*WORK INSTRUCTIONS*. Pick out every line in the data below that holds "properties".

*RECORD SET*.
---+---

  26   26   26     I    53  --   2.70850300E+02  5.15826255E+01 -4.16093163E+00  7.44008077E+00
  27   27   27     I    53  --   3.12915720E+02  5.57584029E+01 -9.07523062E+00  7.42194307E+00
  28   28   28     I    53  --   2.73902920E+02  5.20443691E+01  1.46772367E+00  7.48407347E+00
  29   29   29     I    53  --   2.99590131E+02  5.16410691E+01  8.75977083E+00  7.49306361E+00
  30   30   30     I    53  --   2.77042139E+02  5.12471382E+01  2.12923673E+00  7.43768664E+00
  31   31   31     I    53  --   2.71018145E+02  5.13982600E+01 -1.03651436E-01  7.44137264E+00
  32   32   32     I    53  --   3.14870258E+02  5.14174915E+01 -3.81462645E+00  7.42365577E+00
  33   33   33     I    53  --   3.25265316E+02  5.35777659E+01  1.53542600E+00  7.40400561E+00
  34   34   34     I    53  --   3.25469359E+02  5.23617964E+01  7.17164048E-01  7.40397949E+00
  35   35   35     I    53  --   2.69602609E+02  5.21472014E+01  9.68704091E-01  7.43934264E+00
  36   36   36     I    53  --   2.96043001E+02  5.13878071E+01  1.22399335E+00  7.44239337E+00
------------------------------------------------------------------------------------------------
  Sum                            8.13553106E+03  1.60444117E+03 -3.22781801E-11  3.52000000E+02
```

The error bar is the root of the sum of the squares of the two changes in each element's mean. It covers the settings and the choice between these two functionals, and not the choice of how to divide space.

| Element | First run (e) | Lighter settings (e) | HSE06 (e) | ± |
| --- | --- | --- | --- | --- |
| Zn | +0.797 | +0.803 | +0.825 | 0.023 |
| Fe | +1.054 | +1.068 | +1.055 | 0.019 |
| Ni | +0.810 | +0.825 | +0.802 | 0.026 |
| I | -0.444 | -0.449 | -0.447 | 0.006 |

Hirshfeld's rule divides space otherwise. It shares the density at each point among the atoms in proportion to their free, neutral densities, and usually gives smaller charges. Here it was applied to the smooth valence density of the first run.

```
* Integrated atomic properties
# Integrable properties 1 to 4
# Id   cp   ncp   Name  Z   mult     Volume            Pop             Lap          electrons
  1    1    1      Fe   26  --   1.43097636E+02  2.62449624E+01  9.27001626E-01  1.58482551E+01
  2    2    2      Fe   26  --   1.42828527E+02  2.96690950E+01  9.08808296E-01  1.58479825E+01
  3    3    3      Fe   26  --   1.44237331E+02  2.57210659E+01  9.26684322E-01  1.58497391E+01
  4    4    4      Fe   26  --   1.43925198E+02  2.69416972E+01  9.20881086E-01  1.58502225E+01
  5    5    5      Ni   28  --   1.25480587E+02  3.01504665E+01  4.48772971E-01  1.79036215E+01
  6    6    6      Ni   28  --   1.26621115E+02  2.76867834E+01  4.59983547E-01  1.79047109E+01
  7    7    7      Ni   28  --   1.26411926E+02  2.96509178E+01  4.50769163E-01  1.79045122E+01
  8    8    8      Ni   28  --   1.25706621E+02  2.86046445E+01  4.58345536E-01  1.79046095E+01
  9    9    9      Zn   30  --   1.49189852E+02  2.86507745E+01  1.13813146E-01  1.17553915E+01
  10   10   10     Zn   30  --   1.49251456E+02  3.32194517E+01  8.64185299E-02  1.17553957E+01
  11   11   11     Zn   30  --   1.49251117E+02  2.88150726E+01  1.10435569E-01  1.17556447E+01
  12   12   12     Zn   30  --   1.49329880E+02  3.38573217E+01  8.41602643E-02  1.17553368E+01
  13   13   13     I    53  --   2.53773868E+02  5.19028136E+01 -2.97771076E-01  7.05585700E+00
  14   14   14     I    53  --   2.47871713E+02  5.17697774E+01 -3.86120820E-01  7.06703084E+00
  15   15   15     I    53  --   2.90265053E+02  5.14075256E+01 -7.31800010E-02  7.12765266E+00
  16   16   16     I    53  --   2.47136250E+02  5.15827978E+01 -2.97955589E-01  7.05481295E+00
  17   17   17     I    53  --   2.71504523E+02  5.18048625E+01 -3.04024693E-01  7.05873482E+00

---+---

*ANSWER BOX*.
* Integrated atomic properties
# Integrable properties 1 to 4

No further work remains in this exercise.